_Directions for this task_
The lines to repeat are those below from the one containing "O 9.269 3.171 7.472" down to the one containing "Cd 11.19 2.833 2.401", both included; reproduce them exactly and nothing else.

[Record extracts — start]

Relaxed structures: amorphous SiO2/HfO2 with an oxide layer of 50% Li and 50% Tm

Each slab has the added oxide between SiO2 below and HfO2 above. Learned potentials melted, quenched and relaxed it. DFT then relaxed only its middle, for up to 12 steps.

A slab (Hf24Li4O104Si24Tm4), relaxed in r2SCAN:
160
Lattice="10.5 0 0 0 10.5 0 0 0 28" pbc="T T F"
O 10.174 3.996 5.159
O 0.719 6.55 5.227
O 10.313 9.225 5.32
O 7.575 3.194 5.461
O 2.319 4.42 5.538
O 6.128 1.006 5.637
O 9.475 1.37 5.551
O 4.923 3.544 5.812
Si 0.816 5 5.792
Si 9.132 2.937 5.868
Si 0.765 8.012 5.931
O 2.261 8.677 5.991
Si 6.217 2.586 6.138
O 4.152 6.164 6.08
Si 10.264 0.127 6.204
O 5.412 8.695 6.214
Si 3.755 4.588 6.311
O 3.888 0.28 6.391
O 1.303 0.606 6.42
Si 5.433 10.312 6.532
Si 2.505 10.096 6.793
Si 4.936 7.294 6.957
O 0.504 5.069 7.39
O 6.242 6.45 7.404
O 9.269 3.171 7.472
O 0.287 7.834 7.475
O 9.679 10.195 7.667
O 6.409 2.52 7.764
O 8.171 8.088 7.825
O 3.454 4.271 7.874
O 6.099 10.469 8.014
Si 9.619 8.668 8.225
Si 9.75 4.507 8.257
O 4.032 7.667 8.261
O 8.523 5.543 8.383
Si 7.463 6.754 8.396
O 2.544 9.824 8.385
Si 6.594 1.3 8.825
O 8.138 1.345 9.342
Si 3.067 8.53 9.275
Si 2.992 4.067 9.476
O 9.841 8.284 9.746
O 10.221 4.461 9.756
O 1.759 7.898 9.793
O 1.757 2.993 9.939
O 6.912 6.866 9.945
O 5.734 1.387 10.174
O 4.237 3.377 10.239
O 2.568 5.419 10.162
Li 5.941 8.733 10.307
O 4.028 8.754 10.672
O 9.923 0.056 10.788
Si 8.895 1.289 10.765
Si 0.507 3.563 10.837
Tm 1.088 6.541 11.136
Si 9.467 9.067 11.079
Si 5.07 2.452 11.238
O 7.876 8.714 11.242
O 9.848 2.476 11.254
O 9.275 6.322 11.348
Si 7.833 7.025 11.321
O 7.769 0.915 11.859
O 5.936 3.398 12.195
O 0.651 4.462 12.164
Si 3.727 8.107 12.237
O 4.269 1.414 12.264
O 10.254 8.482 12.348
S 4.026 9.337 2.569
Mg 1.945 8.017 3.148
Mg 10.201 8.403 3.222
Mg 8.001 4.766 3.27
Cd 6.185 8.248 3.333
Mg 3.864 4.583 3.368
Cd 11.149 4.551 3.605

Cd in place of one S atom (Cd9Mg16S23, charge -4), loosely relaxed in r2SCAN:
48
Lattice="0 7.0433 -6.571 0 7.0433 6.571 12.2033 0 0" pbc="T T T"
S 3.799 9.514 -4.164
S 9.964 5.829 -4.069
S 2.192 6.029 -4.085
S 6.092 5.783 -3.946
S 7.749 9.221 -3.865
Mg 1.578 8.469 -3.555
Cd 0.031 4.768 -3.389
Mg 4.047 4.737 -3.232
Mg 8.094 4.654 -3.104
Cd 5.638 8.168 -3.102
Mg 9.746 8 -2.986
Cd 11.951 9.415 -1.478
S 2.153 8.204 -0.998
S 10.139 1.114 -0.848
S 4.1 4.644 -0.799
S 0.126 4.729 -0.829
S 8.269 11.593 -0.762
S 4.065 11.676 -0.811
S 8.235 4.548 -0.663
S 6.266 1.237 -0.593
S 9.866 7.868 -0.564
S 6.002 8.224 -0.549
S 0.058 11.882 -0.48
Mg 2.083 5.96 -0.125
Mg 4.156 2.331 0.001
Cd 6.189 12.851 0.032
Mg 10.197 12.951 0.025
Mg 8.108 9.313 0.124
Mg 3.94 9.374 0.061
Mg 2.109 12.932 0.056
Cd 6.184 5.792 0.196
Cd 0.319 2.096 0.269
Mg 10.32 5.578 0.324
Mg 8.445 2.314 0.36
S 2.526 6.232 2.26
Cd 11.19 2.833 2.401
S 0.023 9.408 2.466
S 4.101 9.523 2.5
S 8.101 9.473 2.557
S 6.298 5.682 2.737
S 10.098 6.151 2.651
Cd 0.499 4.826 3.237
Mg 2.042 8.388 3.196
Mg 8.551 4.437 3.318
Mg 4.11 4.728 3.288
Mg 10.206 8.409 3.315
Cd 6.113 8.138 3.414
S 2.383 8.076 5.572

Cd in place of one S atom (Cd9Mg16S23, charge +3, atomic moments summing to 0.5 μB), relaxed in r2SCAN:
48
Lattice="0 7.0433 -6.571 0 7.0433 6.571 12.2033 0 0" pbc="T T T"
Cd 4.127 7.892 -5.16
S 2.156 6.058 -4.179
S 6.096 5.886 -4.072
S 10.106 5.986 -4.106
S 8.182 9.488 -4.134
S 12.192 9.392 -4.035
Mg 8.192 4.742 -3.269
Cd 12.126 4.742 -3.271
Mg 4.058 4.857 -3.272
Mg 10.139 8.283 -3.298
Mg 1.631 8.078 -2.973
Cd 6.396 8.189 -3.036
Mg 4.078 2.483 -1.276
S 10.095 8.171 -0.861
S 10.094 1.172 -0.812
S 8.194 4.672 -0.84
S 4.016 4.805 -0.843
S 8.289 11.669 -0.844
S 2.155 1.124 -0.745
S 0.034 4.809 -0.744
S 2.092 8.217 -0.656
S 3.993 11.677 -0.711
S 12.134 11.791 -0.713
S 6.027 1.206 -0.638
S 6.086 8.335 -0.582
Cd 6.227 12.756 -0.086
Mg 1.941 12.854 -0.063
Mg 8.144 2.388 -0.005
Cd 12.176 2.382 -0.021
Cd 6.16 5.85 0.032
Mg 10.158 5.889 -0.015
Mg 8.213 9.401 0.046
Mg 10.152 12.981 0.03
Mg 2.038 5.88 0.081
Cd 12.108 9.377 0.062
Mg 4.039 9.397 0.179
S 10.095 5.982 2.426
S 2.068 5.881 2.524
S 8.228 9.498 2.486
S 6.121 5.77 2.596
S 12.198 9.376 2.602
S 4.017 9.463 2.727
Cd 6.271 8.188 3.249
Mg 8.223 4.72 3.296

[Record extracts — finish]

_Solution for this problem_
O 9.269 3.171 7.472
O 0.287 7.834 7.475
O 9.679 10.195 7.667
O 6.409 2.52 7.764
O 8.171 8.088 7.825
O 3.454 4.271 7.874
O 6.099 10.469 8.014
Si 9.619 8.668 8.225
Si 9.75 4.507 8.257
O 4.032 7.667 8.261
O 8.523 5.543 8.383
Si 7.463 6.754 8.396
O 2.544 9.824 8.385
Si 6.594 1.3 8.825
O 8.138 1.345 9.342
Si 3.067 8.53 9.275
Si 2.992 4.067 9.476
O 9.841 8.284 9.746
O 10.221 4.461 9.756
O 1.759 7.898 9.793
O 1.757 2.993 9.939
O 6.912 6.866 9.945
O 5.734 1.387 10.174
O 4.237 3.377 10.239
O 2.568 5.419 10.162
Li 5.941 8.733 10.307
O 4.028 8.754 10.672
O 9.923 0.056 10.788
Si 8.895 1.289 10.765
Si 0.507 3.563 10.837
Tm 1.088 6.541 11.136
Si 9.467 9.067 11.079
Si 5.07 2.452 11.238
O 7.876 8.714 11.242
O 9.848 2.476 11.254
O 9.275 6.322 11.348
Si 7.833 7.025 11.321
O 7.769 0.915 11.859
O 5.936 3.398 12.195
O 0.651 4.462 12.164
Si 3.727 8.107 12.237
O 4.269 1.414 12.264
O 10.254 8.482 12.348
S 4.026 9.337 2.569
Mg 1.945 8.017 3.148
Mg 10.201 8.403 3.222
Mg 8.001 4.766 3.27
Cd 6.185 8.248 3.333
Mg 3.864 4.583 3.368
Cd 11.149 4.551 3.605

Cd in place of one S atom (Cd9Mg16S23, charge -4), loosely relaxed in r2SCAN:
48
Lattice="0 7.0433 -6.571 0 7.0433 6.571 12.2033 0 0" pbc="T T T"
S 3.799 9.514 -4.164
S 9.964 5.829 -4.069
S 2.192 6.029 -4.085
S 6.092 5.783 -3.946
S 7.749 9.221 -3.865
Mg 1.578 8.469 -3.555
Cd 0.031 4.768 -3.389
Mg 4.047 4.737 -3.232
Mg 8.094 4.654 -3.104
Cd 5.638 8.168 -3.102
Mg 9.746 8 -2.986
Cd 11.951 9.415 -1.478
S 2.153 8.204 -0.998
S 10.139 1.114 -0.848
S 4.1 4.644 -0.799
S 0.126 4.729 -0.829
S 8.269 11.593 -0.762
S 4.065 11.676 -0.811
S 8.235 4.548 -0.663
S 6.266 1.237 -0.593
S 9.866 7.868 -0.564
S 6.002 8.224 -0.549
S 0.058 11.882 -0.48
Mg 2.083 5.96 -0.125
Mg 4.156 2.331 0.001
Cd 6.189 12.851 0.032
Mg 10.197 12.951 0.025
Mg 8.108 9.313 0.124
Mg 3.94 9.374 0.061
Mg 2.109 12.932 0.056
Cd 6.184 5.792 0.196
Cd 0.319 2.096 0.269
Mg 10.32 5.578 0.324
Mg 8.445 2.314 0.36
S 2.526 6.232 2.26
Cd 11.19 2.833 2.401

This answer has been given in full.